Assigned task:
Go through the listing and transcribe each line exactly.

Dataset extract:

# # # # #

(110)-oriented NaPbIrH6 surface [F-43m], thickness t = 5.2 Å; PBEsol; ionization potential (IP) 4.73 eV
(010)-oriented BaGaTaO5 surface [C2/c], thickness t = 9.4 Å; PBEsol; ionization potential (IP) 5.21 eV
Ta4FePt [P4/mcc], neutral Pt_Ta, periodic cell with 24 atoms; PBEsol; electronic DOS in a window of about ±0.4 eV centered on the Fermi energy 0.894 states/eV per atom
BaYAgSSe2 [Cmcm]; vdW-DF3-opt2; calculated largest energy gap near the Fermi level 1.380 eV; calculated electronic gap between occupied and empty levels 1.380 eV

# # # # #

Response to the exercise:
(110)-oriented NaPbIrH6 surface [F-43m], thickness t = 5.2 Å; PBEsol; ionization potential (IP) 4.73 eV
(010)-oriented BaGaTaO5 surface [C2/c], thickness t = 9.4 Å; PBEsol; ionization potential (IP) 5.21 eV
Ta4FePt [P4/mcc], neutral Pt_Ta, periodic cell with 24 atoms; PBEsol; electronic DOS in a window of about ±0.4 eV centered on the Fermi energy 0.894 states/eV per atom
BaYAgSSe2 [Cmcm]; vdW-DF3-opt2; calculated largest energy gap near the Fermi level 1.380 eV; calculated electronic gap between occupied and empty levels 1.380 eV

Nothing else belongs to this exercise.